Each line with the word "method" must appear in the answer, copied from the records.

....................

Simulation summary

a short-circuited SrVO3(001)/ZrO2(001)/SrVO3(001) capacitor with a polar Pca2_1 film and VO2-terminated electrodes (8 cation planes thick, cubic perovskite SrVO3 strained to fit the film, abrupt single-domain model, polarization counted from cubic fluorite) was studied in r²SCAN+rVV10 (remark: not checked against measurements; the electrode is strained by up to 6.3%; an electrode reconstructed; sensitive to spin), where its electric displacement field (D) at the film midplane equals 71.4 μC/cm2.
the ionizing electron–CF3CHO collision producing CF3 + HCO⁺ + 2e in the gas phase (parent molecule: trifluoroacetaldehyde) was studied in CCSD(T)//ωB97X-D3(BJ), where its thermochemical onset at 0 K equals 11.66 eV.
Within ωB97M-V//ωB97X-D3(BJ), the gas-phase dissociative ionization e⁻ + WOCl4(NCMe) → WOCl3(NCMe) + Cl⁺ + 2 e⁻ (NCMe: acetonitrile) (remark: not checked against measurements) is found to have a thermochemical onset at 0 K of 15.36 eV.
Within r²SCAN+rVV10, an unsupported (001) nanosheet comprising 6 cationic layers of orthorhombic Pca21-HfO2 (polar axis c, with 2 × (O replaced by 2 F) on each face per 26 Å² cell, faces named by its polarization as cut) (remark: not checked against measurements; the film left that phase as it relaxed, and what it became depends on the search) is found to have an effective coordination number in cation layer 1, counted from the positively polarized surface of 6.9, an effective coordination number in cation layer 2, counted from the positively polarized surface of 6.8, an effective coordination number in cation layer 3, counted from the positively polarized surface of 6.8, an effective coordination number in cation layer 4, counted from the positively polarized surface of 6.8, an effective coordination number in cation layer 5, counted from the positively polarized surface of 6.8 and an effective coordination number in cation layer 6, counted from the positively polarized surface of 6.9.
gaseous SOCl2 (name: thionyl chloride) was studied in PBE0-D3(BJ)//ωB97X-D3(BJ) (remark: not checked against measurements), where its VIE equals 11.03 eV, its first adiabatic ionization energy equals 10.59 eV, its vertical electron affinity (VEA) equals 0.57 eV and its vertical detachment energy (VDE) of the anion equals 4.44 eV.
Within LDA, polar o-Hf0.5Zr0.5O2 with 6.25% of the cations replaced by Sc and 1.56% of the O sites left vacant as compensation ((001) film at 0% biaxial strain, one quasi-random Hf15Zr15Sc2O63 cell) (remark: not checked against measurements) is found to have an a of 5.187 Å, a b-axis lattice parameter of 4.996 Å and a cell length c of 5.024 Å.
The reaction Hf(NMe2)4 → C8H23HfN4* + H* (by C-H scission; Hf(NMe2)4 = tetrakis(dimethylamido)hafnium) at a full inhibitor layer of pyrrole (bound by pyrrole → C4H4N* + ½ H2; 4.0 per nm²), less one molecule per cell, on clean Cu(111) surface (1.48 nm² cell, gas at 10 Pa) was studied in transition-state theory on r²SCAN+rVV10 (remark: not checked against measurements; assumes that the H is carried off; with estimated vibrations), where its base-10 logarithm of the per-site net rate in s⁻¹ at 150 °C, assuming no competing reactions equals -1.7, its base-10 logarithm of the per-site net rate in s⁻¹ at 250 °C, assuming no competing reactions equals -2.4 and its base-10 logarithm of the per-site net rate in s⁻¹ at 350 °C, assuming no competing reactions equals -2.9.
Within HSE06, the V_Hf defect in hafnium orthosilicate (space group I41/amd) (net spin 0 μB at charge 0 and 1 μB at charge -1) (remark: one charge is never the lowest (negative U)) is found to have a charge-state transition level (0/−) referenced to the VBM of 1.98 eV and a charge-state transition level (0/−) under the CBM of 5.26 eV.
the first transition state in the aqueous cleavage of the Si-O bond of Si(OH)2(O⁻)-OSiH3 (a cluster model of SiO2 in an alkali) by HF2⁻ (3 further explicit waters, etchant at 1 mol/L, associative path; at this point: Si-F forms) was studied in B3LYP-D4/C-PCM (remark: continuum solvation is poor at so high a charge), where its Si-O bond distance (bond to the leaving group) equals 1.672 Å, its imaginary frequency (absolute value) equals 169 1/cm, its bond-forming Si–F distance equals 2.209 Å and its attack angle relative to the bond to the leaving group equals 176 deg.
the gas-phase dissociation SiMe2I⁺ → SiMeI + CH3⁺ was studied in ωB97M-V//ωB97X-D3(BJ) (remark: not checked against measurements), where its E_diss at 0 K equals 5.53 eV.
The Ca_Si defect in elemental silicon was studied in G0W0 from r²SCAN + r²SCAN relaxation energies (remark: a charge may not be stable; not converged with the cell's size; not checked against measurements), where its charge-state transition level (2+/+) referenced to the VBM equals 0.04 eV, its charge-state transition level (+/0) referenced to the VBM equals 0.61 eV, its charge-state transition level (0/−) referenced to the VBM equals 0.75 eV and its charge-state transition level (−/2−) referenced to the VBM equals 1.17 eV.
antimony-doped germanium (Fd-3m) with a substitutional dopant concentration of 2.0×10²⁰ cm⁻³ (0.463 at.%) (periodic array of neutral dopants, at the undoped r2SCAN lattice, no spin-orbit coupling, conduction band edge taken at L) was studied in r²SCAN (remark: not checked against measurements), where its dopant-induced VB edge shift (host-core reference) equals -0.017 eV, its Bloch character retained by the valence band edge equals 100 %, its Sb character at the top of the valence band equals 0.6 %, its conduction-band shift ΔEc relative to the undoped crystal, aligned at the host cores equals -0.020 eV, its Bloch spectral weight of the CB edge equals 100 % and its proportion of the CBM wavefunction residing on Sb equals 0.9 %.
Within r²SCAN-D4//ωB97X-D3(BJ), the gas-phase dissociative ionization e⁻ + Sn(OH)2 → Sn(OH) + OH⁺ + 2 e⁻ (remark: not checked against measurements) is found to have a thermochemical onset at 0 K of 17.04 eV.
Within DD-PBE0, O interstitial in amorphous In-Ga-Zn-O (In:Ga:Zn = 3:2:1) (at a site where it rests at charge 0 as a peroxide ion, with O bonded to Zn at 2.10 Å, In at 2.13 Å, In at 2.37 Å, and O bonded to Ga at 2.08 Å, In at 2.27 Å, In at 2.58 Å) (remark: a learned potential made the glass; not checked against measurements, and a related check on crystals missed; a single hole may be bound too weakly; one site in one model) is found to have a U_eff of -1.14 eV.
a free-standing (10-10) film of 4 cation layers cut from hexagonal (P-3m1) La2O3 (indexed on a 3.9 × 3.9 × 6.1 Å cell, bare) was studied in r²SCAN+rVV10 (remark: not checked against measurements; it may have no barrier to the lower form; only metastable), where its surface formation energy (mean of both faces) equals 1.65 J m-2, its energy relative to the bulk hexagonal (P-3m1) phase equals 612.8 meV per cation, its ΔE above the lowest-energy configuration found for the same film equals 41 meV per cation and its magnitude of the vacuum-level offset between the two faces equals 0.03 eV.
Within r²SCAN + spin-orbit coupling, Sr2Pd2Al (space group Fdd2) (r2SCAN structure, axes c < a < b) is found to have a G/A (ballistic) across (111) of 0.223 ×10¹⁵ S/m².
a Rh monomer at a close-packed step on Ta(110) was studied in r²SCAN+rVV10 (remark: this method missed its lab check on barriers; the slab's magnetism may be an artefact), where its step-edge diffusion barrier (hopping along the step's foot) equals 0.556 eV.
Within r²SCAN, Nb at the Mo(110)/TiN(111) coincidence interface with Ti-terminated TiN (one solute atom per 0.98 nm², matched at 14:13 surface cells, rotated by 0.8°, TiN strained by 0.2% and -2.7%) (remark: not checked against measurements; an idealized interface, with no sites tried inside the TiN) is found to have a ΔE_seg (free surface) for a solute moving from a bulk Mo substitutional site onto the Mo fracture surface, negative if bound of -0.21 eV.
Within binary-encounter-Bethe (BEB) theory on Hartree-Fock orbitals with an ωB97M-V threshold, gaseous GeH3(NMe2) (name: (dimethylamino)germane) (remark: not checked against measurements) is found to have a maximum of the total ionization cross section σ_ion(E) for electron collisions of 12.3 Å² and an energy of the electron-impact ionisation cross-section maximum of 70 eV.
Within B2GP-PLYP-D3(BJ)//ωB97X-D3(BJ), the gas-phase dissociative ionization e⁻ + SH(NMe2) → SH + NMe2⁺ + 2 e⁻ (remark: not checked against measurements; a ground state's spin is unsure; the ion is taken intact, though it has a lower isomer) is found to have a thermochemical onset at 0 K of 11.26 eV.
nitrogen substituting for oxygen in amorphous Ga2O3 (at an O site originally bonded to Ga at 1.81 Å, Ga at 1.87 Å, Ga at 1.92 Å, Fermi level at the conduction band minimum, against ½N2 and ½O2) was studied in HSE06 (remark: a learned potential made the glass; not checked against measurements, and a related check on crystals missed; one site in one model), where its E^f (q = +1) equals 6.56 eV and its E^f (q = -1) equals 3.13 eV.
Within ωB97X-D3(BJ), the gas-phase oxidative addition Rh(acac) + SiH2Cl2 → Rh(SiH2Cl)(acac)Cl (acac: acetylacetonate) (remark: a ground state's spin is unsure) is found to have an entropy of reaction at 298 K and 1 bar of -188.2 J/(mol K) and a ΔZPE of reaction of 5.3 kJ mol⁻¹.
gaseous Se(NH2)(OiPr) (name: amido(isopropoxo)selenium) was studied in ωB97X-D3(BJ), where its Se–N interatomic distance equals 1.800 Å, its Se–O interatomic distance equals 1.794 Å and its angle between the Se–N and Se–O bonds equals 103 deg.
Mo(CH3NCH2)(N(CH3)2)3 adsorbed on Mo/N-terminated β-Mo2N(001) was studied in rev-vdW-DF2 (remark: this method missed its lab check), where its energy of formation from Mo(s), CH4(g), NH3(g) and H2(g) equals 5.04 eV.
Within LDA on r²SCAN+rVV10 geometries, substitutional Al on the Zr site with a paired O vacancy at the 180° domain boundary on the (100) plane in polar Pca2₁ ZrO2 (with the tetragonal pattern reversed and the polar layers in register, charge +1, defect at (0, 0, 0) and (-0.25, -0.25, 0.25) of the non-polar parent's cell, 3-fold O site, one defect per 51 Å² of wall) (remark: not checked against measurements; the wall slides freely from some places; uncorrected for its images' field, which can attract the wall) is found to have a domain-wall binding energy of the defect (positive = bound) of 0.668 eV.
the gas-phase reaction LaCp2(NMe2) → LaCp2 + NMe2 was studied in PBE0-D3(BJ), where its R(La-N_LG) in the reactant, LG = leaving group equals 2.261 Å, its Wiberg-Mayer bond order to the leaving group (total) equals 0.98, its compliance-based force constant of the bond that breaks equals 186 N/m, its Σq_Bader over the atoms of the leaving ligand, reactant state equals -0.64 e and its unrelaxed electronic dissociation energy equals 337 kJ mol⁻¹.
Within r²SCAN+rVV10//rev-vdW-DF2, the Mo(CH2CHCH2)4* + O* → Mo(CH2CHCH2)3(CH2CHCH)* + OH* step on the (110) surface of Mo (remark: the same calculation in rev-vdW-DF2 missed its lab check) is found to have an energy barrier measured from the isolated adsorbed reactants of 1.38 eV.
Within harmonic transition-state theory on RPBE//rev-vdW-DF2, Ta(CH3)Cl* → TaCl* + CH3* on Si-terminated TaSi2(10-12) is found to have a log10 of the rate constant of the forward reaction in s⁻¹ at 200 °C of 8.6, a log10 of the rate constant of the forward reaction in s⁻¹ at 300 °C of 9.4, a log10 of the rate constant of the forward reaction in s⁻¹ at 400 °C of 10.0 and a log10 kb (s⁻¹ per site, unit coverages) at 300 °C of 4.9.
A C atom (bonded to H, 2 C and Hf; one of 5 alike) of intact adsorbed HfCp(NMe2)3 on bare, unpassivated amorphous InGaZnO4 (coverage 0.86 per nm²) was studied in HSE06 ΔSCF on r²SCAN+rVV10 geometries (remark: its lab check passed, but had no case like this; one small patch, and a learned potential made the glass), where its C 1s core-level binding energy (CLBE, from the surface's pre-adsorption vacuum level, aligned to one measured peak) equals 290.92 eV.
the gas-phase dissociative electron attachment e⁻ + CHF2CF2CHF2 → CHF2CF2CHF + F⁻ (parent molecule: 1,1,2,2,3,3-hexafluoropropane) was studied in PBE0-D3(BJ)//ωB97X-D3(BJ) (remark: not checked against measurements), where its thermochemical onset at 0 K equals 1.62 eV.
Sigma-3 (55-1)/(117)[1-10] asymmetric tilt grain boundary in face-centered cubic Au was studied in PBEsol (remark: the same calculation in r2SCAN missed its lab check; sensitive to the k-points), where its GBE (grain boundary energy) equals 0.310 J m-2.
Within r²SCAN+rVV10, a (001) superlattice of perovskite SrTiO3 and SrZrO3 (1 and 1 cation planes in turn, stress-free, space group Pc, pseudocubic axes a ≤ b) (remark: not checked against measurements; omits the quantum motion that keeps real SrTiO3 non-polar) is found to have an average polar displacement of Ti along a of 0.111 Å, an average b-axis polar displacement of titanium atoms of 0.111 Å and a polar displacement parallel to c averaged over titanium sites of 0.009 Å.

....................

*TASK RESULT*.
a Rh monomer at a close-packed step on Ta(110) was studied in r²SCAN+rVV10 (remark: this method missed its lab check on barriers; the slab's magnetism may be an artefact), where its step-edge diffusion barrier (hopping along the step's foot) equals 0.556 eV.
Mo(CH3NCH2)(N(CH3)2)3 adsorbed on Mo/N-terminated β-Mo2N(001) was studied in rev-vdW-DF2 (remark: this method missed its lab check), where its energy of formation from Mo(s), CH4(g), NH3(g) and H2(g) equals 5.04 eV.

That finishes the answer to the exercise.